**Required action:**
Beginning with the line containing "Ir 2.777 3.384 14.494" and ending with the last line of the records, set down every line exactly.

**Supplied data:**
'''
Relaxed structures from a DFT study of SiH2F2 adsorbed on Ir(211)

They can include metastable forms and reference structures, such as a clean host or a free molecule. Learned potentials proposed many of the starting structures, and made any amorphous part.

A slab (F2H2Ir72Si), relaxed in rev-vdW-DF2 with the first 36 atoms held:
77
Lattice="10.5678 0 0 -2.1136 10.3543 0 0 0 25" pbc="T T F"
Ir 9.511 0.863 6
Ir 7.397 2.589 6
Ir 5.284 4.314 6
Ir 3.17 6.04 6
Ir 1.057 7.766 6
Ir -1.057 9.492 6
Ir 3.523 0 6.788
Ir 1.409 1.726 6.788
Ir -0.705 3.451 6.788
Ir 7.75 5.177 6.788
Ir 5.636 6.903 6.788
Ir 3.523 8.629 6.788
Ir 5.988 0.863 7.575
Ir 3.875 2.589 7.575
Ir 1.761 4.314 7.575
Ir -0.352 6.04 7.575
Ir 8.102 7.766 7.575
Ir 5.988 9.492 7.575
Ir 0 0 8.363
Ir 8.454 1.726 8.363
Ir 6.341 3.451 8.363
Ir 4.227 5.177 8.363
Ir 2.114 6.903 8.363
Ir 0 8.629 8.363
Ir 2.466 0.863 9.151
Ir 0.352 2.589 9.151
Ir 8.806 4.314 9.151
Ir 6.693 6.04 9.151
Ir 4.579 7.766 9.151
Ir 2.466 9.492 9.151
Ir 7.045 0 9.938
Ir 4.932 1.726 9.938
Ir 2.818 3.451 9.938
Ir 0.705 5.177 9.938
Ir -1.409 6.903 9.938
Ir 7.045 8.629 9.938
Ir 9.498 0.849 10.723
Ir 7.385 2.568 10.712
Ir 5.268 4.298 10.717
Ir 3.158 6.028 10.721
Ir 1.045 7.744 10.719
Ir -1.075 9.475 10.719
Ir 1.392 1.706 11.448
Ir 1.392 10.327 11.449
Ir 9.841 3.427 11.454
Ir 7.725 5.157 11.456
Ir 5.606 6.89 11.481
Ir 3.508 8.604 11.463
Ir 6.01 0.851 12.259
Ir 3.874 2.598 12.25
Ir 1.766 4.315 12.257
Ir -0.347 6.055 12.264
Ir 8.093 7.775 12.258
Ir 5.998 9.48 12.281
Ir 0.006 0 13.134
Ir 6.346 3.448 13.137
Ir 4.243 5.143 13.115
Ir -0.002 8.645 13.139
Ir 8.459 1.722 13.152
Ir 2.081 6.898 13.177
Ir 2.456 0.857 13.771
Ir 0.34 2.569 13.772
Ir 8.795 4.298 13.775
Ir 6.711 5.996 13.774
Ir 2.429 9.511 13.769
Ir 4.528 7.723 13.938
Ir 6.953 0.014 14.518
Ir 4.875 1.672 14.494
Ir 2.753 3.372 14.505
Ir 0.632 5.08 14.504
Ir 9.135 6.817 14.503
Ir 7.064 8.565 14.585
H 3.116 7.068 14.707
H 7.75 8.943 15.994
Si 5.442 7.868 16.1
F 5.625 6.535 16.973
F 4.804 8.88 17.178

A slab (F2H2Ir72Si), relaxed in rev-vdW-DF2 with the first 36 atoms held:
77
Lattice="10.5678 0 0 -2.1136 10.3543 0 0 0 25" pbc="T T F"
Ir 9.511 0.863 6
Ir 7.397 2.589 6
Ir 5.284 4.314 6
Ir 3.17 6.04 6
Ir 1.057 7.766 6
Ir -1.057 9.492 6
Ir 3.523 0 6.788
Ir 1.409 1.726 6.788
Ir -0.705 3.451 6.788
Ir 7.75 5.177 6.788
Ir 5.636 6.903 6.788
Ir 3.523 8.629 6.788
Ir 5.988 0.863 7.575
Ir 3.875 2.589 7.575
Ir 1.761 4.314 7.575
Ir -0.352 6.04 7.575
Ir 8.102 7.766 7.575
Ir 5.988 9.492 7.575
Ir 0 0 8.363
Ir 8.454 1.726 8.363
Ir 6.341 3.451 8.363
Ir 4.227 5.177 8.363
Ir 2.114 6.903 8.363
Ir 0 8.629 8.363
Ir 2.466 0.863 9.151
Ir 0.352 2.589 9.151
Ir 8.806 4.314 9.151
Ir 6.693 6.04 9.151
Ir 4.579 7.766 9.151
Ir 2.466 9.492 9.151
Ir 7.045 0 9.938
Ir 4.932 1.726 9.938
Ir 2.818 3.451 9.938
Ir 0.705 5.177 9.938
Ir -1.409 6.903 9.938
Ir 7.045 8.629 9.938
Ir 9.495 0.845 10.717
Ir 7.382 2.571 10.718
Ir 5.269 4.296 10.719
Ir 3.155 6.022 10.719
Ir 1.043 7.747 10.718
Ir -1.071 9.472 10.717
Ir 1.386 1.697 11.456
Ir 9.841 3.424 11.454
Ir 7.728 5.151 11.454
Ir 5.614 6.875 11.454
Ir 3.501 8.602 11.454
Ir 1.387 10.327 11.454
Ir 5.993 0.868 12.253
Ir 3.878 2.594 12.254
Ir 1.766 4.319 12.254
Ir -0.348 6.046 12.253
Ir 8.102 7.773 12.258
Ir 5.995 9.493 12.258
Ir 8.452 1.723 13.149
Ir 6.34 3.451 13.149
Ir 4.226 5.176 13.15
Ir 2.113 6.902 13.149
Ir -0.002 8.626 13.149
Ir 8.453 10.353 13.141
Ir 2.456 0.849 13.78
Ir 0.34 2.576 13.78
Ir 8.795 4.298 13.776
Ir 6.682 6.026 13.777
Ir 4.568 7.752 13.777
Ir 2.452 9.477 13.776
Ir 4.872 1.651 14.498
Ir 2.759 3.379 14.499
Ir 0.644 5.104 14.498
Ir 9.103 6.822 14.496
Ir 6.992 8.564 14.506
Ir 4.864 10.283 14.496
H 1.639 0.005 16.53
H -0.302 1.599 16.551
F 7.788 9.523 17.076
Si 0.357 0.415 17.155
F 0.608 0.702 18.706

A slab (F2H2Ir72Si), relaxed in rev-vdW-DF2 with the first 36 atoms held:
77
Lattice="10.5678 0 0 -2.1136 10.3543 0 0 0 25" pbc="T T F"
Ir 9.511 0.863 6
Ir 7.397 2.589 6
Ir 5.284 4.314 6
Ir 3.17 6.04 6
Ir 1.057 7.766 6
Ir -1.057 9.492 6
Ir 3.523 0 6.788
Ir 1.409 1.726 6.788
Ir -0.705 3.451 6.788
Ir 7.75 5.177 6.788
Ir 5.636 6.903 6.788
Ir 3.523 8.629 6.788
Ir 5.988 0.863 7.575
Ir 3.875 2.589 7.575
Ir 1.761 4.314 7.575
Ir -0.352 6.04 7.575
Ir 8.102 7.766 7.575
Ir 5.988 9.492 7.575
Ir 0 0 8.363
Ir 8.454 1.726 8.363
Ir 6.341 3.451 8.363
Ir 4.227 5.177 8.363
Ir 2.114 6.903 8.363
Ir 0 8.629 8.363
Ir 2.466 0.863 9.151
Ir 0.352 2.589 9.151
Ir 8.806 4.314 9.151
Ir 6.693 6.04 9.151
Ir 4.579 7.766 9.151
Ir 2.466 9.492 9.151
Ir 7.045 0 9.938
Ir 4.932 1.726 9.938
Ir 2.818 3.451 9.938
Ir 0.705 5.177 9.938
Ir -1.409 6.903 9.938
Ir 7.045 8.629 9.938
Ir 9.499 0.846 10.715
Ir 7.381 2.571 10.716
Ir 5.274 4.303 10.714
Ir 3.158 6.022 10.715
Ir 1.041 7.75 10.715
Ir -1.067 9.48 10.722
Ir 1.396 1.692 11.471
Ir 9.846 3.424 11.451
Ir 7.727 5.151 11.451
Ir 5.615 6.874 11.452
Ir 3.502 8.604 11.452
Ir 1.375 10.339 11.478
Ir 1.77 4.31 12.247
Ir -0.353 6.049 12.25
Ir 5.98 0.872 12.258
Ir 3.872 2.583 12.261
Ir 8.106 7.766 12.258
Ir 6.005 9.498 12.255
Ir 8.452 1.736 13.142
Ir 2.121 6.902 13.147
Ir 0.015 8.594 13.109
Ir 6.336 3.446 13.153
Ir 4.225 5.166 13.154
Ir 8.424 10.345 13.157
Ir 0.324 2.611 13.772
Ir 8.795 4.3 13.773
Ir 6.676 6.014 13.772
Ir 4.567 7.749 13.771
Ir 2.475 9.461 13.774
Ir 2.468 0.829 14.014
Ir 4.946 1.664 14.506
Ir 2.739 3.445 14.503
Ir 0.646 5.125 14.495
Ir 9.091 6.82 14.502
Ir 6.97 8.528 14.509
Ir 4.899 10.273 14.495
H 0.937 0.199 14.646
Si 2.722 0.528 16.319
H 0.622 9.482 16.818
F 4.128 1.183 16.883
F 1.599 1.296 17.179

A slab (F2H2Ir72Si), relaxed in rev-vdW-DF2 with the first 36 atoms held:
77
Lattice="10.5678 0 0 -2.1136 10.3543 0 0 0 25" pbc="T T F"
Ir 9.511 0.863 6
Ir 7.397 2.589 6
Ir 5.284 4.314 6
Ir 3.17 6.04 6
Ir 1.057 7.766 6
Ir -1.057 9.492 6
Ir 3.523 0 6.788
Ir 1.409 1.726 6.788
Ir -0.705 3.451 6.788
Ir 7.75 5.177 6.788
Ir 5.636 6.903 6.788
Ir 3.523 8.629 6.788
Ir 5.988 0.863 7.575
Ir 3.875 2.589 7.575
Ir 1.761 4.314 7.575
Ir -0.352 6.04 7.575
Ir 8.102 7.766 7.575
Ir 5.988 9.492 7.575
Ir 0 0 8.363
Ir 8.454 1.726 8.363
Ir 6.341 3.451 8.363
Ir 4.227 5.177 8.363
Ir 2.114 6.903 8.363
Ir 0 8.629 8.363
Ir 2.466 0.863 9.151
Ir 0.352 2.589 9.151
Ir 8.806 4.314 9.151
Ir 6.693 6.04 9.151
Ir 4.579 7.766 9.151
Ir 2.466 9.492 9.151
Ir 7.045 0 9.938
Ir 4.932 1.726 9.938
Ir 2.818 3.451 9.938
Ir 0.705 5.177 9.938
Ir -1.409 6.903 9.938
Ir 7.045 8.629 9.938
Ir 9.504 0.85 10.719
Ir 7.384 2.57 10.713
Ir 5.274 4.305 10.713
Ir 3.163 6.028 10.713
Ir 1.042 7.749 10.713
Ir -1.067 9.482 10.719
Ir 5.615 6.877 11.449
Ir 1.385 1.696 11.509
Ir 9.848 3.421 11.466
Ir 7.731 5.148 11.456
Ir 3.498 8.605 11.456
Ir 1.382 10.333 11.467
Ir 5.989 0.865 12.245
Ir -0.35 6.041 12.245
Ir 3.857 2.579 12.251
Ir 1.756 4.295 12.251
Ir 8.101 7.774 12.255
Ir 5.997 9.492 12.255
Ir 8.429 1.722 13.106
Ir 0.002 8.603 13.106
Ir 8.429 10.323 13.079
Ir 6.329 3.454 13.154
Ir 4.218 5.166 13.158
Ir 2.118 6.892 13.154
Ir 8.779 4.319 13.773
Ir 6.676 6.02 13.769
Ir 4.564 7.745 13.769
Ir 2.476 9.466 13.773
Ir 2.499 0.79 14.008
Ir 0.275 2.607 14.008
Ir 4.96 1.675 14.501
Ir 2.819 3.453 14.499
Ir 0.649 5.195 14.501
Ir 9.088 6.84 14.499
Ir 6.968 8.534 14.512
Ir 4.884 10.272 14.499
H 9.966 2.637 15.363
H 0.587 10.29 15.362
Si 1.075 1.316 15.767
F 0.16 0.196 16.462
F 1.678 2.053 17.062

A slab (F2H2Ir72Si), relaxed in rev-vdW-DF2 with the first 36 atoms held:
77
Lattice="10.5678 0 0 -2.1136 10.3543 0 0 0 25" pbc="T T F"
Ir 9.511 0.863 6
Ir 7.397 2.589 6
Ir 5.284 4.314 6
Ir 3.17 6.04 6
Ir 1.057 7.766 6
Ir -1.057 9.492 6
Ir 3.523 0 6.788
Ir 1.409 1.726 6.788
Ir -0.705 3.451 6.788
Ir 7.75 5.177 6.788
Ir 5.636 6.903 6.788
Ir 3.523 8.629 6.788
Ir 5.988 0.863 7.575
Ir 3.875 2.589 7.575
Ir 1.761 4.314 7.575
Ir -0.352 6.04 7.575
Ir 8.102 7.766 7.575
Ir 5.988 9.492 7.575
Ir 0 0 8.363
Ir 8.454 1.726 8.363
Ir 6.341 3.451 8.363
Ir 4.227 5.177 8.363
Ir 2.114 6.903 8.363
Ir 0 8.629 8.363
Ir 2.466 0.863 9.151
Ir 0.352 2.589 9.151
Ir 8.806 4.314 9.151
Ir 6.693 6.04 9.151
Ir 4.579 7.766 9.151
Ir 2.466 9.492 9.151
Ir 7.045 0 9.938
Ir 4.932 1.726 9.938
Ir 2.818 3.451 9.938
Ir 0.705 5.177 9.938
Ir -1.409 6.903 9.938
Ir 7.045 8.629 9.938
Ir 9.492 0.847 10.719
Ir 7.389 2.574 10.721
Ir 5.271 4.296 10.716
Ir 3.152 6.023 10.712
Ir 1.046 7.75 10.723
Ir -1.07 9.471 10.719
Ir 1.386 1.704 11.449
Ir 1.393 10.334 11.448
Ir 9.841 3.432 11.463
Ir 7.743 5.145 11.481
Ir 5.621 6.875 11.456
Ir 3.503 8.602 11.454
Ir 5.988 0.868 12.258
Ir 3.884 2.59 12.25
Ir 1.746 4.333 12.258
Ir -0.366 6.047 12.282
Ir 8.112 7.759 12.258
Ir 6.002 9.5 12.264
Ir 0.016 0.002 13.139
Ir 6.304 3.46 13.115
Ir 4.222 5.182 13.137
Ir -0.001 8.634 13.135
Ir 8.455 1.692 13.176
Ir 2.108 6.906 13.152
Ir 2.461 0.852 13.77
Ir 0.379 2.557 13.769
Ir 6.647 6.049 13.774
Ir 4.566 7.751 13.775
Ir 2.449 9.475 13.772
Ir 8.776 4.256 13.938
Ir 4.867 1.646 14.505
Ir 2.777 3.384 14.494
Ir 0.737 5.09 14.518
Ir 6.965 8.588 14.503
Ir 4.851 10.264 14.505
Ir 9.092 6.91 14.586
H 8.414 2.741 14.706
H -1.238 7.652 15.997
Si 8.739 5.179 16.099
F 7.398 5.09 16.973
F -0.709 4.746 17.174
'''
**Response to the task:**
Ir 2.777 3.384 14.494
Ir 0.737 5.09 14.518
Ir 6.965 8.588 14.503
Ir 4.851 10.264 14.505
Ir 9.092 6.91 14.586
H 8.414 2.741 14.706
H -1.238 7.652 15.997
Si 8.739 5.179 16.099
F 7.398 5.09 16.973
F -0.709 4.746 17.174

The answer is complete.